» Activity
Each line below containing the word "that" needs to be shown.

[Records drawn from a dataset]
[PBEsol] Y4S3O4 (space group Amm2): bulk modulus = 103 GPa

lithium niobate-type MgTiO3, titanium-site aluminum (Al_Ti), growth conditions giving the lowest defect formation energy | r2SCAN with HSE06 band edges (remark: further charges may be stable) | defect formation energy at mid-gap 0.67 eV
Zn2OS (space group I-42d) | r2SCAN with HSE06 band edges | p-type pinning level above the valence band edge 0.34 eV | n-type Fermi-level limit below the conduction band edge -0.87 eV
Nb5Se2 (space group I4/mmm) | r2SCAN+rVV10 | minimum Nb–Se interatomic distance 2.65 Å | minimum Nb–Nb interatomic distance 2.87 Å
LN-type ZnTiO3, titanium antisite on the zinc site (Ti_Zn) | r2SCAN with HSE06 band edges (remark: further charges may be stable) | free-to-bound emission linewidth at room temperature (hole capture in charge state +1) 0.52 eV
Si2N2O (space group Cmc21), fluorine–vacancy complex (F_O–V_N) | HSE06 hybrid DFT (remark: F_O–v_N can rearrange into a lower defect; at or just beyond a band edge in HSE06) | (-2/-3) CTL above the VBM 6.84 eV | (-2/-3) CTL below the CBM -0.24 eV
anatase TiO2 (space group I41/amd), Mg on Ti's site next to interstitial H | HSE06 hybrid DFT (remark: the host may rearrange around Mg_Ti–H_i(+2); the host may rearrange around Mg_Ti–H_i(+1)) | (+2/+1) CTL above the VBM 0.74 eV | (+2/+1) CTL below the CBM 2.90 eV
Ca2Mg2GeSi (space group P4mm), Ge vacancy, in the growth that favours it most | r2SCAN with HSE06 band edges (remark: further charges may be stable) | energy of formation for net charge +2 with the electron chemical potential at the VBM 0.81 eV | energy of formation for net charge +1 with the electron chemical potential at the VBM 1.27 eV | energy of formation for net charge 0 with the electron chemical potential at the VBM 1.75 eV
α-quartz SiO2 (space group P3221), magnesium–fluorine complex (Mg_Si–F_i) | HSE06 hybrid DFT (remark: Mg_Si–F_i(+2) can rearrange into a lower defect; the host may rearrange around Mg_Si–F_i(+2); Mg_Si–F_i can rearrange into a lower defect; shallow levels aren't counted) | maximum stable charge 2 e
CuGaTeSe (space group Cc), gallium antisite on the copper site (Ga_Cu), growth conditions giving the lowest defect formation energy | r2SCAN+rVV10 with HSE06 band edges (remark: further charges may be stable) | energy of formation for net charge +2 with the electron chemical potential at the VBM 0.03 eV | energy of formation for net charge 0 with the electron chemical potential at the VBM 1.72 eV
ScZrMo4 (space group F-43m), isolated In impurity | r2SCAN meta-GGA (remark: it replaces Mo) | solution enthalpy at the solid solubility limit 1.89 eV | volume difference relative to the pure host 6.1 Å³ per solute atom
juangodoyite Na2Cu(CO3)2, (102) surface, NaO termination above O, from the bulk band edges | r2SCAN meta-GGA | ionization potential 6.02 eV
Y6MoO12 (space group R-3), molybdenum antisite on the yttrium site (Mo_Y) | r2SCAN with HSE06 band edges (remark: further charges may be stable) | number of singly occupied orbitals in the +3 charge state 0.00 | number of singly occupied orbitals in the +2 charge state 1
scheelite-type ThGeO4, (110) surface, 2 O termination above ThGe, from the bulk band edges | HSE06 hybrid DFT | EA 1.90 eV
Cu2BeSnSe4 (space group I-4), Se vacancy, in the growth that favours it most | r2SCAN with HSE06 band edges (remark: further charges may be stable) | defect formation energy at mid-gap 1.28 eV
LuYO3 (space group C2), (11-1) surface, Lu2YO3 termination above LuO3, from the bulk band edges | r2SCAN meta-GGA | EA 0.71 eV
AgAlSeS (space group Cc), sulfur-site fluorine (F_S) | HSE06 hybrid DFT | (+1/-1) CTL above the VBM 2.01 eV | (+1/-1) CTL below the CBM 0.67 eV
α-Al2O3 (space group R-3c), calcium–nitrogen complex (Ca_Al–N_O) | HSE06 hybrid DFT | association energy (E_F at midgap, energy cost of separating the pair) -0.96 eV | association energy (E_F at the CBM, energy cost of separating the pair) -1.08 eV | association energy (neutral defects, energy cost of separating the pair) 1.45 eV
defect chalcopyrite ZnGa2S4, gallium interstitial (Ga_i) | r2SCAN with HSE06 band edges | (+3/+1) CTL above the VBM 2.02 eV | (+3/+1) CTL below the CBM 1.53 eV | (+1/0) CTL above the VBM 3.08 eV | (+1/0) CTL below the CBM 0.46 eV | (0/-1) CTL above the VBM 3.24 eV | (0/-1) CTL below the CBM 0.30 eV
CdZn2Se3 (space group Cc), (101) surface, ending in Se over CdZn2Se, from the bulk band edges | r2SCAN+rVV10 | ionization potential 5.88 eV
GdVxFe1−xO3 (x = 0.5) (space group Pnma), chemically disordered alloy | r2SCAN+U | average nearest-neighbor distance d(V–O) 2.01 Å | average nearest-neighbor distance d(Fe–O) 2.02 Å
Mg2GaPN4 (space group Pmn21), Li on Mg's site | r2SCAN with HSE06 band edges (remark: further charges may be stable) | zero-phonon line (ZPL) for electron capture at q = 0 3.05 eV | lattice reorganization energy λ (e⁻ capture, initial q = 0) 0.62 eV | avg. phonon energy (e⁻ capture at q = 0) 81 meV | Huang–Rhys factor (lower bound) for electron capture in the 0 charge state 7.6 | classical nonradiative multiphonon (NMP) barrier for electron capture in charge state 0 2.39 eV | luminescence peak if a centre of charge 0 captures an electron radiatively 2.43 eV
Bi25GaO39 (space group P1), self-localized hole | r2SCAN meta-GGA | self-trapping energy 0.43 eV | level energy relative to the VBM (E − E_VBM) 1.18 eV | energy cost of the lattice distortion 0.75 eV
zincospiroffite (Zn2Te3O8), tellurium interstitial (Te_i), growth conditions giving the lowest defect formation energy | r2SCAN with HSE06 band edges (remark: further charges may be stable) | energy of formation for net charge +4 with the electron chemical potential at the VBM -4.33 eV | energy of formation for net charge +3 with the electron chemical potential at the VBM -2.15 eV | energy of formation for net charge +2 with the electron chemical potential at the VBM -1.04 eV | energy of formation for net charge +1 with the electron chemical potential at the VBM 1.24 eV | energy of formation for net charge 0 with the electron chemical potential at the VBM 3.42 eV | energy of formation for net charge -1 with the electron chemical potential at the VBM 6.52 eV
LiNO3·3H2O (space group Cmcm), (110) surface, half a layer of Li termination above 2 O, from the bulk band edges | r2SCAN+rVV10 | ionization potential 7.47 eV
Pt5CdAs (space group P4/mmm) | r2SCAN meta-GGA | total DOS at the Fermi energy calculated with SOC 0.43 per eV per atom
MnFe3O5 (space group Cmcm), (132) surface, O (out of FeO) termination above Fe (out of FeO) and O, from the bulk band edges | r2SCAN+U | ionization potential 4.55 eV
CaAgPO4 (space group Cmcm), (001) surface, ending in half a plane of Ca over O | r2SCAN meta-GGA | calculated E_g(surface) 2.26 eV
cubic Y2O3 (space group Ia-3), vacancy–vacancy complex (V_O–V_Y) | HSE06 hybrid DFT (remark: the host may rearrange around v_O–v_Y(+2)) | metastable (+2/+1) CTL above the VBM 1.60 eV | metastable (+2/+1) CTL below the CBM 4.06 eV
BaSi4O9 (space group P321), Ba and Si on each other's sites, charge: 0 | r2SCAN meta-GGA (remark: ends as another defect, in which an exchanged atom lies far from the site that it was given) | energy required to interchange two atoms on nearby lattice sites 7.14 eV
Ag2HgSiS4 (space group I-42m), sulfur antisite on the silicon site (S_Si) | r2SCAN with HSE06 band edges | number of singly occupied orbitals in the +2 charge state 0.00 | number of singly occupied orbitals in the +1 charge state 1 | number of singly occupied orbitals in the 0 charge state 0.00 | number of singly occupied orbitals in the -1 charge state 1 | number of singly occupied orbitals in the -2 charge state 0.00
Hf3Zn3N (space group Fd-3m), (110) surface, ending in Zn over 2 Hf | r2SCAN meta-GGA | WF 3.77 eV
Ag8In (space group I4/mmm), (301) surface, Ag8In termination above Ag8In | r2SCAN meta-GGA | surface relaxation Δz of the outer Ag atoms (relative to the slab center, outward positive) -0.05 Å | surface relaxation Δz of the outer In atoms (relative to the slab center, outward positive) 0.21 Å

» Task answer
Ca2Mg2GeSi (space group P4mm), Ge vacancy, in the growth that favours it most | r2SCAN with HSE06 band edges (remark: further charges may be stable) | energy of formation for net charge +2 with the electron chemical potential at the VBM 0.81 eV | energy of formation for net charge +1 with the electron chemical potential at the VBM 1.27 eV | energy of formation for net charge 0 with the electron chemical potential at the VBM 1.75 eV
Cu2BeSnSe4 (space group I-4), Se vacancy, in the growth that favours it most | r2SCAN with HSE06 band edges (remark: further charges may be stable) | defect formation energy at mid-gap 1.28 eV
BaSi4O9 (space group P321), Ba and Si on each other's sites, charge: 0 | r2SCAN meta-GGA (remark: ends as another defect, in which an exchanged atom lies far from the site that it was given) | energy required to interchange two atoms on nearby lattice sites 7.14 eV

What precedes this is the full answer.